Return each line of the entries that holds the string "Lattice".

*** Data records ***

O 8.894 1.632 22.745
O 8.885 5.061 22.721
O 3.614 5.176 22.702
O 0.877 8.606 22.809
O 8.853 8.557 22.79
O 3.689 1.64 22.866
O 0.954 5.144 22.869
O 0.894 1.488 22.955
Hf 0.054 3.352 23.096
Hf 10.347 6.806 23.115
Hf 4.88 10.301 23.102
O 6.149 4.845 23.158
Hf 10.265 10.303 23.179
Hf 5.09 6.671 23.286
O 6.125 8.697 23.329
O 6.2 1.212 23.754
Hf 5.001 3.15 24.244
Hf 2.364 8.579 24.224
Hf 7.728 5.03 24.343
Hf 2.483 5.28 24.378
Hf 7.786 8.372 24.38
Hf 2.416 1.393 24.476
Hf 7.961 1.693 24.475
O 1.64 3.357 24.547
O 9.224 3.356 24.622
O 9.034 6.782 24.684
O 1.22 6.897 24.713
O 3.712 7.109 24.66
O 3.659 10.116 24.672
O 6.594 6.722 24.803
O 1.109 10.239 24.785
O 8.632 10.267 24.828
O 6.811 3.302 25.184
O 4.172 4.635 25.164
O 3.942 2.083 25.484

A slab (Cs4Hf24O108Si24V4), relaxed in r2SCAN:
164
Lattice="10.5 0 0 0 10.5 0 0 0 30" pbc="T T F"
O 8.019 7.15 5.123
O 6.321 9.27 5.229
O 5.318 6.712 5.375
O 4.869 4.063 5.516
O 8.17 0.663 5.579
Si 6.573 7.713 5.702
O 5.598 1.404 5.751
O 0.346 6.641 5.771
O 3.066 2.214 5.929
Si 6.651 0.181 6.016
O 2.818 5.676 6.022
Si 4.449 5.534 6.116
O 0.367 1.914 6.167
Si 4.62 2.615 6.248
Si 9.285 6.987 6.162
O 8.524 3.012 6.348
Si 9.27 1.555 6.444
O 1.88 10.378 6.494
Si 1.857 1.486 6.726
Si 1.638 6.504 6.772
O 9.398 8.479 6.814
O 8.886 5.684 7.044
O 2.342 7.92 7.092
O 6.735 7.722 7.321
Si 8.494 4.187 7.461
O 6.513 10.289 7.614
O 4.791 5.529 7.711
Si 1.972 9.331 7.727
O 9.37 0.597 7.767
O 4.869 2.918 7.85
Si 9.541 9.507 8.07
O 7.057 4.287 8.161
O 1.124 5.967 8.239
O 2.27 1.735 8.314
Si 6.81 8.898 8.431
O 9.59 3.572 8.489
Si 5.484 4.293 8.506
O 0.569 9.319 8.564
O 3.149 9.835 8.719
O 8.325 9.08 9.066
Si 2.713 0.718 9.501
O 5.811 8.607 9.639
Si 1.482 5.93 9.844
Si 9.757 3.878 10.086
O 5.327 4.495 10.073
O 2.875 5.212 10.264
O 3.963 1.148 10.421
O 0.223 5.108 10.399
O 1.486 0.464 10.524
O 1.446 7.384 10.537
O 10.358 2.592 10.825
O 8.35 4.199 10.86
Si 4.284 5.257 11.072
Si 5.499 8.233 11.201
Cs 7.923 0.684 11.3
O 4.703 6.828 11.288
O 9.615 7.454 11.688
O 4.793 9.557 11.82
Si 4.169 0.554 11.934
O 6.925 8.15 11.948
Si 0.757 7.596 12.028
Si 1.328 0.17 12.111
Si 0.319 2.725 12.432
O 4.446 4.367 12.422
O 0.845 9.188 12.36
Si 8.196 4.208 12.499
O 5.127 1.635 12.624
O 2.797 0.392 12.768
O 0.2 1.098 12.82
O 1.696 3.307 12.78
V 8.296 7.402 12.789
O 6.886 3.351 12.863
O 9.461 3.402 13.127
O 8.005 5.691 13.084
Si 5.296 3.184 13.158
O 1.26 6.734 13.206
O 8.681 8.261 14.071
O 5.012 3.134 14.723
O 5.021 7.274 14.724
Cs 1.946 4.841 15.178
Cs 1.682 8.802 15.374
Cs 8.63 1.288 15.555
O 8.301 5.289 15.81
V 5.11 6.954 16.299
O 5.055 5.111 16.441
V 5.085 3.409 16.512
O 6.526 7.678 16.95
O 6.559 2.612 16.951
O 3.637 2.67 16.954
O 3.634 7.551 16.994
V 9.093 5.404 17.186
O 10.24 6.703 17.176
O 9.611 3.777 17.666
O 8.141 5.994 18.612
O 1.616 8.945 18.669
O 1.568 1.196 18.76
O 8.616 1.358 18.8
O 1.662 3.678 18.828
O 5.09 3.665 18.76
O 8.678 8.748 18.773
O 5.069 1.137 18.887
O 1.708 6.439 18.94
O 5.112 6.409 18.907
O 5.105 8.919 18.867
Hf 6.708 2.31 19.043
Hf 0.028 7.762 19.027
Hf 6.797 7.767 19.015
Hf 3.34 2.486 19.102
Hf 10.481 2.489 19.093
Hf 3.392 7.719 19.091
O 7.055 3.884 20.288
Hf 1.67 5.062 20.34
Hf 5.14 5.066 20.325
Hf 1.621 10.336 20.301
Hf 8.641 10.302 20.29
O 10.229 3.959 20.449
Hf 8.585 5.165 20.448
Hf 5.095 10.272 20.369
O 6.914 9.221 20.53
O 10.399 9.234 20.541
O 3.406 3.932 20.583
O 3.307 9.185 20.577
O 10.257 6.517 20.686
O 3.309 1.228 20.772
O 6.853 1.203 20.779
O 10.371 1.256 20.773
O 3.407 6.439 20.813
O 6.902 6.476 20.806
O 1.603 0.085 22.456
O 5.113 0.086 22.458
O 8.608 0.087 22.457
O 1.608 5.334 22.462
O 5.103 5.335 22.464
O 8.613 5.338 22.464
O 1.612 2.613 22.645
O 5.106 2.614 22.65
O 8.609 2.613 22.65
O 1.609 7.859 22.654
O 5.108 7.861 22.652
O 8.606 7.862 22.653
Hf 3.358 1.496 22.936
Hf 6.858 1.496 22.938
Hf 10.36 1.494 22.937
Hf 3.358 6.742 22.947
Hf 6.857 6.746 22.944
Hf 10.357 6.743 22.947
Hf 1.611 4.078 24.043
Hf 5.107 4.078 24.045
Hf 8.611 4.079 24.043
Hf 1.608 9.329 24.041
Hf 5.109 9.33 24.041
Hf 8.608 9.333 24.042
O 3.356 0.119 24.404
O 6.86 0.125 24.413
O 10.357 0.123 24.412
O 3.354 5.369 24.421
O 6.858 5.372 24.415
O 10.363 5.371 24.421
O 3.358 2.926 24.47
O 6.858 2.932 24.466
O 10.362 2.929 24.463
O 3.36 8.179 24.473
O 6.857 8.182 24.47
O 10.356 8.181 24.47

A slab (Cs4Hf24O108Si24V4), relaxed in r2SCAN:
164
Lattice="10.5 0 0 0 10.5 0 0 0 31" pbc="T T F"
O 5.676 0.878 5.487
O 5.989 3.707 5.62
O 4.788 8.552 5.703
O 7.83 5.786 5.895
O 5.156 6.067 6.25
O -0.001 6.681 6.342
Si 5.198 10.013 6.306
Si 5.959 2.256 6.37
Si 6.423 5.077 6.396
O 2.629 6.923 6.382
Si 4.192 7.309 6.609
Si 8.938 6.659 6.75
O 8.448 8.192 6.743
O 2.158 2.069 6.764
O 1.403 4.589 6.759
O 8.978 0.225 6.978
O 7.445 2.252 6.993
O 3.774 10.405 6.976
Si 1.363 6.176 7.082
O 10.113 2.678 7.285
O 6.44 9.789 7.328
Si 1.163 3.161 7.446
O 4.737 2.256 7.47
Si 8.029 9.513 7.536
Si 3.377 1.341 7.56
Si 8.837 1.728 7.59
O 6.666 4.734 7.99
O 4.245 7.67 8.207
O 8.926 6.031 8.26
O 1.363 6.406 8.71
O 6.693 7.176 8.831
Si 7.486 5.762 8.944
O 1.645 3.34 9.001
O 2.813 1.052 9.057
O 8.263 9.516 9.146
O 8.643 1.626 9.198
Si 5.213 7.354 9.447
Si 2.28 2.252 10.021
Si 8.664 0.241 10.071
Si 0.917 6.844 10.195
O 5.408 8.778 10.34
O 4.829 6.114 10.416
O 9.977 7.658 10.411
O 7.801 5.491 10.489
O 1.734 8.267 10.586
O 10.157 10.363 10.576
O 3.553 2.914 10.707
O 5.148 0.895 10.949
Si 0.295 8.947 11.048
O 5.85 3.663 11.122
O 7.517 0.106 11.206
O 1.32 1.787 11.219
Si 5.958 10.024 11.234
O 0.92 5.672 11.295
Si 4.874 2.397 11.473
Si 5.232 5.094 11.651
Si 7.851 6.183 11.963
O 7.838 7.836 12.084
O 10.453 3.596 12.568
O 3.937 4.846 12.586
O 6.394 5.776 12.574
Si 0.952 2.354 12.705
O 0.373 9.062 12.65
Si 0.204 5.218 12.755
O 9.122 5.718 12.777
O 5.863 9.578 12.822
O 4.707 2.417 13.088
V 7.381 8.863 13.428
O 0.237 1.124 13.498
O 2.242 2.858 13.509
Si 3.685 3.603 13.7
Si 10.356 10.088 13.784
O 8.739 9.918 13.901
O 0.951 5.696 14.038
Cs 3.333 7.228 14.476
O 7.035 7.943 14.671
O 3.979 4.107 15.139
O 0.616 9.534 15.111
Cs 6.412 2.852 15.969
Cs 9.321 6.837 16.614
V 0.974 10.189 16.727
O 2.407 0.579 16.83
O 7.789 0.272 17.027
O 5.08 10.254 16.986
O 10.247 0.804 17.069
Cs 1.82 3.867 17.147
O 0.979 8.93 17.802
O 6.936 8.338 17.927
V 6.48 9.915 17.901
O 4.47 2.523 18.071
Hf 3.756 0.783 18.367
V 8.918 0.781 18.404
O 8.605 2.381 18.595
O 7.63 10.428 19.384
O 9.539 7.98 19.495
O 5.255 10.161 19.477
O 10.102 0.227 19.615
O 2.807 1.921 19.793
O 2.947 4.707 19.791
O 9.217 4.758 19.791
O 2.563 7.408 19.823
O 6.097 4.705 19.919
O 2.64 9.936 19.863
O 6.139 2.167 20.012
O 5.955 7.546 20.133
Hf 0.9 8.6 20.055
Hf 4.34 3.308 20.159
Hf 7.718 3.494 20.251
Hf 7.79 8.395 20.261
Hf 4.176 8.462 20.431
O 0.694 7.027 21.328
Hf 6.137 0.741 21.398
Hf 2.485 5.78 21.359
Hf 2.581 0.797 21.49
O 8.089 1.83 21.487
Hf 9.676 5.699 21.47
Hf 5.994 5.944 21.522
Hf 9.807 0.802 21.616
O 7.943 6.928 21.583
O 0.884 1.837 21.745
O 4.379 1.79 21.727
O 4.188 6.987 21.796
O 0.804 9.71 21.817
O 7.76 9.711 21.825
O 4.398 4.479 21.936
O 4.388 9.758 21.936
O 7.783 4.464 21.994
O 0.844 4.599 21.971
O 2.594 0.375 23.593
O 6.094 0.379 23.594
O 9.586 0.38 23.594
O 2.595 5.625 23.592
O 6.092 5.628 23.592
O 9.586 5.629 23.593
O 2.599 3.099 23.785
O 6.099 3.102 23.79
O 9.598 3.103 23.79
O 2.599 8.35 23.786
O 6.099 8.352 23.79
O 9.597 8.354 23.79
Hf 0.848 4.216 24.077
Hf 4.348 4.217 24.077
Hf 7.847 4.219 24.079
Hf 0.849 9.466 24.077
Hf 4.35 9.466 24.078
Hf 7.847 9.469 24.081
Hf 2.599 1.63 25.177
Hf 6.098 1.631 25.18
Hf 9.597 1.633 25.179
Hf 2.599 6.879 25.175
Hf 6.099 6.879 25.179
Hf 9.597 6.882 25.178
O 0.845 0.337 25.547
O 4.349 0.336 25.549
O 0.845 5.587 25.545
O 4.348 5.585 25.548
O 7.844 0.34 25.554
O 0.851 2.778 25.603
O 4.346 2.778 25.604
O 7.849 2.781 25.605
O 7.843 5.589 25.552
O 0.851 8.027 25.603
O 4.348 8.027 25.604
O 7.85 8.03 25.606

***

Task solution>
Lattice="10.5 0 0 0 10.5 0 0 0 30" pbc="T T F"
Lattice="10.5 0 0 0 10.5 0 0 0 31" pbc="T T F"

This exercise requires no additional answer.